* _Problem to solve_: Go over the data and copy out each line with "free" in it.

(Records drawn from a dataset)
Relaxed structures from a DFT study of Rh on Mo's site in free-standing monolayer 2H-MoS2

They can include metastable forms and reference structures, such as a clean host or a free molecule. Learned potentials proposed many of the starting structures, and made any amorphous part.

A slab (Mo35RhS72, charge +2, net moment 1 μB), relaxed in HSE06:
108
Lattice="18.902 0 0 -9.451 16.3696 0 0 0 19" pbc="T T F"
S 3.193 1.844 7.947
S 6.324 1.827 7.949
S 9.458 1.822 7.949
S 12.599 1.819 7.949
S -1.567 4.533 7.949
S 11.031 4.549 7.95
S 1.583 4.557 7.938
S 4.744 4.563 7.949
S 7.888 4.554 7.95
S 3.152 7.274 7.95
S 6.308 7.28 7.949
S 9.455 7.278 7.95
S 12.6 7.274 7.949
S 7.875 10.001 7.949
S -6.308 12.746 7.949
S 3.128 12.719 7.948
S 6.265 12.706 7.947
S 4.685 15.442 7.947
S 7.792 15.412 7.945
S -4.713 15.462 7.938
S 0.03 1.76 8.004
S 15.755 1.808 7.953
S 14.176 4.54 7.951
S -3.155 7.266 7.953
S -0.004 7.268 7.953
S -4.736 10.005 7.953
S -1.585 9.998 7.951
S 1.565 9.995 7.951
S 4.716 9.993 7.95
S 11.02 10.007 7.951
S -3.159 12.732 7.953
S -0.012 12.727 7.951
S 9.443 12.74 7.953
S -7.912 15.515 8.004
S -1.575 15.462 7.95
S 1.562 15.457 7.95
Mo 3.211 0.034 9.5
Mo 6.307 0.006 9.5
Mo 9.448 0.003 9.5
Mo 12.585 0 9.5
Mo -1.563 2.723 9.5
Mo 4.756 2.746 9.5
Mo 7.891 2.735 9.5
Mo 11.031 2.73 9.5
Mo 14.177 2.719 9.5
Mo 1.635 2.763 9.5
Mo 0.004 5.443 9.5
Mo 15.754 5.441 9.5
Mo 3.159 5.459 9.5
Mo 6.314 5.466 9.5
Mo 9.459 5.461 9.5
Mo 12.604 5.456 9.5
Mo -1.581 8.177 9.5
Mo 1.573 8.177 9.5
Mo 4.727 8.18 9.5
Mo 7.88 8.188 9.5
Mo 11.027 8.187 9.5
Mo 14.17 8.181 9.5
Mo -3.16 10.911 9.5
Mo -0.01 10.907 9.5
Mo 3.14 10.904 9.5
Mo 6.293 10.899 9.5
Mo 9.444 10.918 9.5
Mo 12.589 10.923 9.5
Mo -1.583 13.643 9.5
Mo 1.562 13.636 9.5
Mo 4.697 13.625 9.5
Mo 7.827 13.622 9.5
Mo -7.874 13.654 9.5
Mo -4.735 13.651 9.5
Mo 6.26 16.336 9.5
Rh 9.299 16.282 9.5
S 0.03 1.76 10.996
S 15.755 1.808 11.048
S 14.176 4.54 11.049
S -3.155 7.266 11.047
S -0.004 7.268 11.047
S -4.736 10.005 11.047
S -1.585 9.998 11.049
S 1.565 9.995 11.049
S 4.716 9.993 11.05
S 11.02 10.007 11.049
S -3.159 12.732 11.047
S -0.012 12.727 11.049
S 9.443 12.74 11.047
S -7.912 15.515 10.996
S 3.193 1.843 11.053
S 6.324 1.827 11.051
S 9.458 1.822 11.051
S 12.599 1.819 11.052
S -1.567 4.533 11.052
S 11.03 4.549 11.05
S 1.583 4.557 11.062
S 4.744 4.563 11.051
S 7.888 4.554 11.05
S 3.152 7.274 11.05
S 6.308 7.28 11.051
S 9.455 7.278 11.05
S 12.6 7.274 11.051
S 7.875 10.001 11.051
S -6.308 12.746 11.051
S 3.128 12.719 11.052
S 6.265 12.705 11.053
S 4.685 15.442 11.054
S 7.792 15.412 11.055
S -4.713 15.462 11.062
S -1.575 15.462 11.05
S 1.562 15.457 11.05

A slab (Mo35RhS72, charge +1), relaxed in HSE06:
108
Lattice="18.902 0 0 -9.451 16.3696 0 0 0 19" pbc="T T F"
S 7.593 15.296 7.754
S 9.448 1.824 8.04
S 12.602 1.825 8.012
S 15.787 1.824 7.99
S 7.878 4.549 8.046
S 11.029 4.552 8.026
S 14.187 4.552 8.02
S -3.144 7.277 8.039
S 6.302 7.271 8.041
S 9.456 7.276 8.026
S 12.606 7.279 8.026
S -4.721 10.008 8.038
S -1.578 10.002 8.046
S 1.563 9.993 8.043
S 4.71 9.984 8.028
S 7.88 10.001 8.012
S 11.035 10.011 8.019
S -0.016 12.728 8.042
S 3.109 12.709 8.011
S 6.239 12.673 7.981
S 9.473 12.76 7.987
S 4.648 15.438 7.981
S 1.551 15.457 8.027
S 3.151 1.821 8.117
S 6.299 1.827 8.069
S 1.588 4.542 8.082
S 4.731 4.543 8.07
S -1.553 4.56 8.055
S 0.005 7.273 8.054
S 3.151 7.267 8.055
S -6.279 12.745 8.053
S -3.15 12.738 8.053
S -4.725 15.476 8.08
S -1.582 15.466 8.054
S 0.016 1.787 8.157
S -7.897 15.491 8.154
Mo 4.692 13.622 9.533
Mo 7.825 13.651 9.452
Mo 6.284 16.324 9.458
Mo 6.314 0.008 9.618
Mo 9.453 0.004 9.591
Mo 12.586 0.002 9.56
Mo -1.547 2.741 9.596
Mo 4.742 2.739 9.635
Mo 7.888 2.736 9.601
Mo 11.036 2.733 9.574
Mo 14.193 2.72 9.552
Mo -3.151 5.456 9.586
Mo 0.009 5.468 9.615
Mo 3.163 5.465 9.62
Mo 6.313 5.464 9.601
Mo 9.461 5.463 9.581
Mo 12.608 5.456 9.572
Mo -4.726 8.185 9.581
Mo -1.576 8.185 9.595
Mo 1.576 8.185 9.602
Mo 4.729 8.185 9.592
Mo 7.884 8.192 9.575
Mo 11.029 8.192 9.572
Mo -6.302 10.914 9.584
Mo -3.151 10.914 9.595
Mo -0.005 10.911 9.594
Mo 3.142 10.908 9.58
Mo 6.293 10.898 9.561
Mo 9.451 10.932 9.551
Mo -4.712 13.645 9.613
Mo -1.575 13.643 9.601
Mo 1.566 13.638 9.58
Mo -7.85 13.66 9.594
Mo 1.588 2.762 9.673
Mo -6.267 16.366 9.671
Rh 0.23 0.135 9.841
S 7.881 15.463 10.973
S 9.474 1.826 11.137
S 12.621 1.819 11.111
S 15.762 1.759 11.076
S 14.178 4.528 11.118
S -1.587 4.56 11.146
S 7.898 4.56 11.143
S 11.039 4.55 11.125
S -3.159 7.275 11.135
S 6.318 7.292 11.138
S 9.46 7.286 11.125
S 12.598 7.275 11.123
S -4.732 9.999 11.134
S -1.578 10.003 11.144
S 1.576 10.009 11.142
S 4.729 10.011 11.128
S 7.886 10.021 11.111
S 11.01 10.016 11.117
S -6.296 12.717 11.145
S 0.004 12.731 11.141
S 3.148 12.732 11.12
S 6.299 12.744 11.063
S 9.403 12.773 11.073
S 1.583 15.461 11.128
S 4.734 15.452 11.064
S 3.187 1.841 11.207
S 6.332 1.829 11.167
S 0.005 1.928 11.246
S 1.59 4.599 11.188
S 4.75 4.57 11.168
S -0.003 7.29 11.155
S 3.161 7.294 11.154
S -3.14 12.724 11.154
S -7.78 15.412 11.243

* _Exercise answer_:
Relaxed structures from a DFT study of Rh on Mo's site in free-standing monolayer 2H-MoS2
They can include metastable forms and reference structures, such as a clean host or a free molecule. Learned potentials proposed many of the starting structures, and made any amorphous part.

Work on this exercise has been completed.